§ **Exercise aim**:
Filter these entries down to the lines that hold the word "site", and show each of them.

§ **Data records**:
———

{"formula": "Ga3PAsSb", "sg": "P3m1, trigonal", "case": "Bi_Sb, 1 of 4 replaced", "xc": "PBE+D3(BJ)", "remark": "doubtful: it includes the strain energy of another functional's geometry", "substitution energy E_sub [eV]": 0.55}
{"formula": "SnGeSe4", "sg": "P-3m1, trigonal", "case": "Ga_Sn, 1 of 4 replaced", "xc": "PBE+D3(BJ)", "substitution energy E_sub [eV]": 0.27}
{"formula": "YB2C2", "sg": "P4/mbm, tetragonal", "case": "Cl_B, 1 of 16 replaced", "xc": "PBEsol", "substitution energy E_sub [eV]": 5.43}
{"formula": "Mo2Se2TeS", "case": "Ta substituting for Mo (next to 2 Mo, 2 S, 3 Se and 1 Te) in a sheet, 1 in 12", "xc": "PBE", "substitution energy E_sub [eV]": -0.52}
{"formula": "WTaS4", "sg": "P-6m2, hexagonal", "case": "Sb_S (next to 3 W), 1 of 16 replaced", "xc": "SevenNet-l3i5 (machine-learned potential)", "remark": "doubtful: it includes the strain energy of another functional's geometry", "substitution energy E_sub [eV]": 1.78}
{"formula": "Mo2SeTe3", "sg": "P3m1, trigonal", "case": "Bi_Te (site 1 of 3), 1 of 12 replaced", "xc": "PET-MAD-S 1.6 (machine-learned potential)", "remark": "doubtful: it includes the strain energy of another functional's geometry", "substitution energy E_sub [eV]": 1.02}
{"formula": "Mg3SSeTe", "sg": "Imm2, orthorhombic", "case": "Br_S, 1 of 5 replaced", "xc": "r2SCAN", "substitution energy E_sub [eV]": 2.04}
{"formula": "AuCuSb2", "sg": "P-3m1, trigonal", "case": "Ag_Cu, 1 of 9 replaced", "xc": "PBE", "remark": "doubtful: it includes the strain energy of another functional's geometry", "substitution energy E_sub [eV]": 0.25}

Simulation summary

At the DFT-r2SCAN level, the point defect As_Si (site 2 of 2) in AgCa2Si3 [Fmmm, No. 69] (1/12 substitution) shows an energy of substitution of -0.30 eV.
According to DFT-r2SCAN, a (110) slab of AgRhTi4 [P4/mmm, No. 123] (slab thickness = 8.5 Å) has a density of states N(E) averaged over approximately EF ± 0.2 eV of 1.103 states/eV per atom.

———

§ **Exercise response**:
{"formula": "Mo2SeTe3", "sg": "P3m1, trigonal", "case": "Bi_Te (site 1 of 3), 1 of 12 replaced", "xc": "PET-MAD-S 1.6 (machine-learned potential)", "remark": "doubtful: it includes the strain energy of another functional's geometry", "substitution energy E_sub [eV]": 1.02}
At the DFT-r2SCAN level, the point defect As_Si (site 2 of 2) in AgCa2Si3 [Fmmm, No. 69] (1/12 substitution) shows an energy of substitution of -0.30 eV.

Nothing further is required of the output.